▸ What you have to do:
Starting at the line that contains "C35 5.1 GPa" in the listing below, write out every line word for word until you have written the line that contains "atom 19 A^3/atom".

▸ Records provided:

■ ■ ■

Simulation summary

According to r2SCAN meta-GGA, EuIr2P2 in P3_221, trigonal has a phonon contribution to the Helmholtz free energy (T = 50 K) of 39 meV atom⁻¹, a phonon contribution to the Helmholtz free energy (T = 100 K) of 36 meV atom⁻¹, a phonon contribution to the Helmholtz free energy (T = 200 K) of 18 meV atom⁻¹, a phonon contribution to the Helmholtz free energy (T = 298 K) of -10 meV atom⁻¹, a phonon contribution to the Helmholtz free energy (T = 600 K) of -135 meV atom⁻¹ and a phonon contribution to the Helmholtz free energy (T = 1000 K) of -360 meV atom⁻¹.
At the r²SCAN+rVV10 level, GdTe3 in Cmcm shows a net magnetization of 0.00 μB/atom.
Simulation summary

## WSeTe (Pm)
r2SCAN+D3(BJ) results
⟨d$_{NN}$⟩ (W site, 6-fold coordination): 2.626 angstrom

{"compound": "BiAuO3", "space_group": "Pnma", "method": "r²SCAN+rVV10", "average on-site force constant of Bi [N/m]": 165, "average on-site force constant of Au [N/m]": 466, "average on-site force constant of O [N/m]": 185}
{"compound": "zinc-blende CdS", "space_group": "F-43m", "method": "r²SCAN", "average on-site force constant of Cd [N/m]": 94, "average on-site force constant of S [N/m]": 124}
{"compound": "zinc aluminum sulfide Zn5Al2S8", "space_group": "I-4m2, #119", "method": "r²SCAN", "average on-site force constant of Zn [N/m]": 112, "average on-site force constant of Al [N/m]": 201, "average on-site force constant of S [N/m]": 157}
{"compound": "MgB9N", "space_group": "R-3m, #166", "method": "r²SCAN", "average on-site force constant of Mg [N/m]": 76, "average on-site force constant of B [N/m]": 391, "average on-site force constant of N [N/m]": 498}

Simulation summary

With r2SCAN, we obtain for PdCu2Au (space group I4/mmm) a mean Bader charge (Pd) of -0.20 e, a mean Bader charge (Cu) of 0.31 e and a mean Bader charge (Au) of -0.42 e.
Computed values

Within r2SCAN, a carbon-for-nitrogen substitution (site 3 of 3) in trigonal HfTa5N6 (No. 164) (1-in-24 replacement) is found to have a density of states within about 0.4 eV of the Fermi level of 0.305 states/eV per atom.
A (100) slab of tetragonal ZrTi3N4 (No. 139) (6.5 Å thick) was studied in HSE06, where its theoretical band gap equals 0.00 eV.
cubic ZrPtZnIn (No. 216) was studied in PBEsol, where its density of states within about 0.2 eV of the Fermi level equals 0.419 states/eV per atom, its mean Fermi velocity equals 5.432 10⁵ m/s, its shear modulus (Hill average) equals 37.21 GPa, its Young's modulus (Hill average) equals 102.8 GPa, its elastic constant C11 equals 163.9 GPa and its elastic constant C12 equals 134.3 GPa.
tetragonal PdNiSn4 (No. 123) was studied in HISS, where its theoretical band gap equals 0.00 eV.
Within HISS, the (10-10) surface of Mg3ZrCu4 (R-3m) (6.4 Å film) is found to have a density of states within about 0.2 eV of the Fermi level of 0.383 states/eV per atom.
trigonal Li2ThBr6 (No. 162) was studied in LDA (VWN) (remark: doubtful), where its hole mass (harmonic mean over directions) equals 1.248 m_e.
Within SevenNet-0 (machine-learned potential), neutral antisite tellurium on the antimony sublattice in tetragonal NpSbTe (No. 129) (24-atom supercell, referenced to the pure elements) is found to have a formation energy of -0.19 eV.
Within PET-OMAD-S (machine-learned potential), Pt8Ag3PdGe4 (Cm) is found to have a formation energy of -0.24 eV/atom.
First-principles data

DFT (r2SCAN) predicts that BaNiRh2 (#160) has a d ln μ/d ln V of the magnetic moment μ of 2.38 and a B of 76.2 GPa. DFT (r2SCAN) predicts that LaY2Al (#38) has a Bader partial charge averaged over La sites of 0.34 e, a Bader partial charge averaged over Y sites of 0.85 e and a Bader partial charge averaged over Al sites of -2.04 e. DFT (r2SCAN) predicts that Y3Ni3Si (#12) has an optical reflectivity R at 450 nm of 51 %, an optical reflectivity R at 550 nm of 55 %, an optical reflectivity R at 633 nm of 56 % and an optical reflectivity R at 650 nm of 56 %. DFT (r2SCAN) predicts that Sc4CN (P2/m) has an absorption cross section per particle volume (C_abs/V) for a small sphere immersed in water, 400 to 700 nm of 17 μm²/μm³ and an absorption cross section per particle volume (C_abs/V) for a small sphere immersed in water, 700 to 1350 nm of 9.8 μm²/μm³.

First-principles data

Crystal, System, Theory, Remark, Result
rhombohedral BaTiO3, "Al at the Ti position, growth conditions chosen to minimise the dopant's formation energy, chemical potentials of -7.01 eV (Al) and -8.9 eV (Ti) referenced to the elements", r2SCAN with HSE06 band edges + a polaron self-interaction correction, not checked against measurements, formation energy E_f of the defect with charge 0 for a Fermi level at the top of the valence band 1.75 eV
the Σ17 (223)[1-10] symmetric tilt grain boundary in fcc Ag, -, DFT (r2SCAN), a lower structure may exist, "largest interstitial void radius, measured to the nearest nucleus 2.24 Å"
F interstitial in 5:1:3 (In:Ga:Zn) amorphous In-Ga-Zn oxide, "net charge -1, twofold-coordinated fluoride, In–F = 2.14 Å, Zn–F = 2.21 Å", DFT (r2SCAN), a learned potential made the glass, highest harmonic LVM wavenumber of the defect in a rigid host 374 cm-1; atoms-in-molecules (AIM) charge on that fluorine atom -0.81 e
iPrOH adsorbed on bare Cu2O(111), "non-dissociative adsorption, θ = 0.81 nm⁻²", r2SCAN+rVV10, -, net Bader charge of the adsorbate 0.06 e; change in vacuum level on adsorption -0.79 eV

Calculated properties

AM05 predicts that Ba2SiSe3S2 (space group Cm) (remark: doubtful: it includes the strain energy of another functional's geometry) has an energy of mixing from Ba2SiSe5 and Ba2SiS5 in the Cm structure of 13.88 meV/atom. AM05 predicts that Ba2 S4 Se1 Si1 (space group Cm, #8) (remark: doubtful: it includes the strain energy of another functional's geometry) has an energy of mixing from Ba2SiSe5 and Ba2SiS5 in the Cm structure of 5.266 meV/atom.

Computed values

With r2SCAN, we obtain for the (111) surface of CaC2-III (space group C2/m) a surface energy of 0.47 J/m2.

Calculations on tetragonal BiNd₂O₂ (space group I4/mmm) with PBEsol yield a volume of 21.8 Å³/atom.

With r2SCAN, we obtain for the (130) surface of Sc4HgS2 (space group Cmcm) a surface energy of 0.93 J/m2.

With r2SCAN, we obtain for a C40 titanium disilicide(101̄0) slab a surface energy of 1.92 J/m2.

Computed values

* monoclinic GaRuO4 (P2_1/c): r²SCAN rate of change of the band gap with pressure -5.8 meV/GPa, calculated band-gap deformation potential dE_g/d ln V 1.30 eV, calculated rate of change of the minimum vertical gap with the natural logarithm of volume 1.51 eV, volume dependence of the magnetic moment, ∂ln m/∂ln V 0.63, bulk modulus B 222 GPa
* orthorhombic perovskite yttrium indate: r²SCAN shifted to the HSE06 gap refractive index n (λ → ∞) 1.99, ion-clamped dielectric constant 3.95, index of refraction at 589 nm 2.02, double refraction at long wavelengths 0.039, Δn(589 nm) 0.040, Vd 38
* rhombohedral Na2PbVBr6 (R3): r²SCAN+U+rVV10 electron effective mass m* 1.10 m_e
* monoclinic Hf6N5 (C2/m): r²SCAN elastic tensor component C44 137 GPa, elastic tensor component C55 155 GPa, elastic tensor component C66 134 GPa, elastic tensor component C15 -15.2 GPa, elastic tensor component C25 15.2 GPa, elastic tensor component C35 5.1 GPa
* rhombohedral Mn2Rh4GaGe (R-3m): r²SCAN ε2 at 0.5 eV excluding the intraband (Drude) term 13, ε2 at 0.75 eV excluding the intraband (Drude) term 24, ε2 at 1 eV excluding the intraband (Drude) term 28, ε2 at 1.25 eV excluding the intraband (Drude) term 25, ε2 at 1.5 eV excluding the intraband (Drude) term 22, ε2 at 2 eV excluding the intraband (Drude) term 19
* Fr2NaMgF6 (Fm-3m): HSE largest magnitude of the magnetisation integrated over one F-centred atomic sphere 0.13 Bohr magnetons, largest magnitude of the magnetisation integrated over one Fr-centred atomic sphere 0.10 Bohr magnetons
* monoclinic Na2In3Ge (Cm): r²SCAN average volume of sodium atoms by Bader partitioning 10.6 Å³, average volume of indium atoms by Bader partitioning 33.4 Å³, average volume of germanium atoms by Bader partitioning 33.8 Å³
* monoclinic TlRhCl6 (C2): r²SCAN+rVV10 intralayer electron effective mass 2.5 m_e, density-of-states mass of conduction electrons 2.3 m_e, effective conduction band density of states (300 K) 8.6e+19 per cm³, gap to the next-higher conduction band 0.27 eV, hole effective mass mh* 2.1 m_e, in-plane hole mass 2.3 m_e
* GdAl22O34 (P-1): r²SCAN effective mass of holes at 4° to the a-axis 21 m_e
* tetragonal LaTi2Ir2 (I4/mmm): r²SCAN occupation n_5d per Ir atom 8.0, occupied Ir 5d band center relative to the Fermi level -3.22 eV
* SmNiAs (P-6m2): r²SCAN volume per atom 19 A^3/atom
* tetragonal ScTi3Co4 (P4/mmm): r²SCAN elastic tensor component C11 258 GPa, elastic tensor component C12 91.5 GPa, elastic tensor component C13 87.3 GPa, elastic tensor component C33 259 GPa, elastic tensor component C44 82.6 GPa, elastic tensor component C66 87.6 GPa
* hexagonal LiPrSn (P6_3mc), 119Sn Mössbauer spectroscopy: r²SCAN average Mössbauer isomer shift (IS) referenced to CaSnO3 or SnO2 1.81 mm/s
* rhombohedral Cr3SnS8 (R-3m): r²SCAN magnetic moment 0.5 Bohr magnetons per atom
* Ba2PdPt2 (Immm): r²SCAN avg. Im ε_inter for λ from 800 to 2500 nm 26
* Sr2AuSi (Amm2): r²SCAN Fermi-level density of states g(EF) in the presence of SOC 0.48 per eV per atom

First-principles data

| Crystal | Space group | Case | Functional | Remark | Energy of formation [eV/atom] | experiment |
|---|---|---|---|---|---|---|
| monoclinic Cu2SiS3 | - | - | r²SCAN | doubtful: it includes the strain energy of another functional's geometry | -0.6 | - |
| orthorhombic SrCuO2 | - | - | HSE06 | doubtful: it includes the strain energy of another functional's geometry | -1.7 | - |
| Mg2ZrTiO6 (magnesium zirconium titanium oxide) | R3, No. 146 | periodic 1/1 multilayer | r²SCAN | - | -3.3 | - |
| MnNiS2 (manganese nickel sulfide) | P-4m2, No. 115 | - | optPBE-vdW | - | -0.6 | - |
| U-Co-Pt-Sn compound UCo2Pt2Sn | Imm2, No. 44 | periodic 1/1 multilayer | PET-OMat-S (machine-learned potential) | - | -0.3 | - |
| B1 niobium(IV) carbide | - | - | r²SCAN | - | -0.7 | formation enthalpy = -138.9 kJ/mol (298 K) |
| Ti-W-Co-Ag compound TiWCoAg | Pm, No. 6 | - | r²SCAN | - | 0.2 | - |
| Ir-Cd compound IrCd4 | Ccce, No. 68 | - | PBEsol | - | 0.2 | - |
| Sc3InS6 | R3 | - | LDA | doubtful: it includes the strain energy of another functional's geometry | -1.7 | - |
| TiW2N (titanium tungsten nitride) | P4/nmm, No. 129 | - | HSE06 | doubtful: the cell isn't fully relaxed | -0.7 | - |
| Y3ZrIr4 | P4/mmm | - | PET-OMAD-S (machine-learned potential) | - | -0.8 | - |
| PNBrCl | Cm, No. 8 | periodic 1/1 multilayer | r2SCAN+D3(BJ) | - | -0.7 | - |
| VCrW6 | Pmmn | 2 + 2 superlattice | SevenNet-0 (machine-learned potential) | - | -0.1 | - |
| Ti6SnGeN2 | Amm2 | 1 + 1 superlattice | OFR2 | doubtful: it includes the strain energy of another functional's geometry | -1.2 | - |
| Y-Sc-Au-Cd compound YScAu2Cd2 | P4mm, No. 99 | periodic 4/4 multilayer | r²SCAN | - | -0.6 | - |
| CrMoP2 (chromium molybdenum phosphide) | P-3m1, No. 164 | periodic 3/3 multilayer | r2SCAN-L | - | -0.5 | - |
Computed values

According to HSE06, the O-site N dopant in a-InGaZnO4 (O site, original bond lengths 1.89 Å (Ga), 2.02 Å (Zn), 2.18 Å (In)) (remark: a learned potential made the glass; not checked against measurements, and a related check on crystals missed; one site in one model) has a reaction energy Er for occupying the vacant O site from ½N2 (charge state going from 0 to -1, electron chemical potential at the CBM, negative if downhill) of -0.53 eV and a reaction energy Er for occupying the vacant O site from ½N2 (charge state going from +2 to -1, electron chemical potential at the CBM, negative if downhill) of -0.32 eV.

First-principles data

[r²SCAN] ordered MgNi₅As₁.₅P₀.₅ (C2, No. 5): average distance between P and its 7 nearest neighbours = 2.247 Å, average distance between As and its 7 nearest neighbours = 2.340 Å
Computed values

| crystal | space group | functional | result |
|---|---|---|---|
| Sc6In2C | No. 225 | r²SCAN | site-projected magnetic moment of Sc 0.11 Bohr magnetons; site-projected magnetic moment of C -0.06 Bohr magnetons |
| C5H9N5S | P21/c | r2SCAN+rVV10 | electron effective mass 2.50 m₀ |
Computed values

MnPdS2 in R-3m; vdW-DF2 (remark: doubtful: it includes the strain energy of another functional's geometry); energy of formation: -0.60 eV/atom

We ran DFT (r2SCAN) on Pd3IrTe6 (Cm) and found that its density of states within about 0.2 eV of the Fermi level is 0.385 states/eV per atom.
We ran DFT (PBEsol) on AcLaTl$_2$Te$_3$Se (C2/m) and found that its volume is 36.0 Å³ per atom.
We ran r2SCAN-L on BaAg$_2$TiSSe$_3$ (Cm) and found that its theoretical band gap is 0.49 eV.
When the copper silver titanium telluride Cu$_3$AgTiTe$_4$ (I222) is calculated with DFT (r2SCAN), the electron effective mass is 0.84 electron masses.
When the lithium yttrium arsenide Li$_3$YAs$_2$ (P$\bar{3}$m1) is calculated with hybrid DFT (HSE06), the elastic constant C13 is 21.51 GPa, the elastic constant C33 is 126.4 GPa, the elastic constant C44 is 49.93 GPa, the Poisson's ratio (Hill average) is 0.171, the longitudinal speed of sound in a polycrystal is 5.494 km/s and the transverse speed of sound in a polycrystal is 3.460 km/s.
When MgZn$_4$Se$_2$Te$_3$ (C2/m) (under 1.5 GPa) is calculated with DFT (PBEsol), the volume is 21.1 Å³ per atom.
When the magnesium tin mercury selenide MgSn$_2$HgSe$_4$ (Cmmm) is calculated with PET-OMat-S (machine-learned potential), the energy relative to the P2/m order is 16.83 meV/atom.
We ran SCAN0 on Sc6WO12 (R-3) (-1% uniaxial strain along [1-100]) and found that its theoretical band gap is 5.74 eV.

CrNbO4 [C2/m]; r²SCAN+U (remark: without scattering by spins); κL along a at 300 K (BTE, r2SCAN+U): 17.95 W m-1 K-1; r2SCAN+U phonon thermal conductivity in the b direction at 300 K from the Boltzmann transport equation: 28.58 W m-1 K-1; phonon thermal conductivity in the c direction at 300 K from the BTE with r2SCAN+U force constants: 18.62 W m-1 K-1; phonon thermal conductivity κph in the direction where it is highest, from the Boltzmann equation with r2SCAN+U at 300 K: 28.58 W m-1 K-1; κl,avg (300 K, isotopically pure, BTE, r²SCAN+U): 21.62 W m-1 K-1
triclinic Na2Cu5Si4O14 [P-1, No. 2]; r²SCAN+U (remark: without scattering by spins); κL along a at 300 K (BTE, r2SCAN+U): 4.64 W m-1 K-1; r2SCAN+U phonon thermal conductivity in the b direction at 300 K from the Boltzmann transport equation: 3.46 W m-1 K-1; phonon thermal conductivity in the c direction at 300 K from the BTE with r2SCAN+U force constants: 4.83 W m-1 K-1; phonon thermal conductivity κph in the direction where it is highest, from the Boltzmann equation with r2SCAN+U at 300 K: 7.30 W m-1 K-1; κl,avg (300 K, isotopically pure, BTE, r²SCAN+U): 5.32 W m-1 K-1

■ ■ ■

▸ Solution for this problem:
* monoclinic Hf6N5 (C2/m): r²SCAN elastic tensor component C44 137 GPa, elastic tensor component C55 155 GPa, elastic tensor component C66 134 GPa, elastic tensor component C15 -15.2 GPa, elastic tensor component C25 15.2 GPa, elastic tensor component C35 5.1 GPa
* rhombohedral Mn2Rh4GaGe (R-3m): r²SCAN ε2 at 0.5 eV excluding the intraband (Drude) term 13, ε2 at 0.75 eV excluding the intraband (Drude) term 24, ε2 at 1 eV excluding the intraband (Drude) term 28, ε2 at 1.25 eV excluding the intraband (Drude) term 25, ε2 at 1.5 eV excluding the intraband (Drude) term 22, ε2 at 2 eV excluding the intraband (Drude) term 19
* Fr2NaMgF6 (Fm-3m): HSE largest magnitude of the magnetisation integrated over one F-centred atomic sphere 0.13 Bohr magnetons, largest magnitude of the magnetisation integrated over one Fr-centred atomic sphere 0.10 Bohr magnetons
* monoclinic Na2In3Ge (Cm): r²SCAN average volume of sodium atoms by Bader partitioning 10.6 Å³, average volume of indium atoms by Bader partitioning 33.4 Å³, average volume of germanium atoms by Bader partitioning 33.8 Å³
* monoclinic TlRhCl6 (C2): r²SCAN+rVV10 intralayer electron effective mass 2.5 m_e, density-of-states mass of conduction electrons 2.3 m_e, effective conduction band density of states (300 K) 8.6e+19 per cm³, gap to the next-higher conduction band 0.27 eV, hole effective mass mh* 2.1 m_e, in-plane hole mass 2.3 m_e
* GdAl22O34 (P-1): r²SCAN effective mass of holes at 4° to the a-axis 21 m_e
* tetragonal LaTi2Ir2 (I4/mmm): r²SCAN occupation n_5d per Ir atom 8.0, occupied Ir 5d band center relative to the Fermi level -3.22 eV
* SmNiAs (P-6m2): r²SCAN volume per atom 19 A^3/atom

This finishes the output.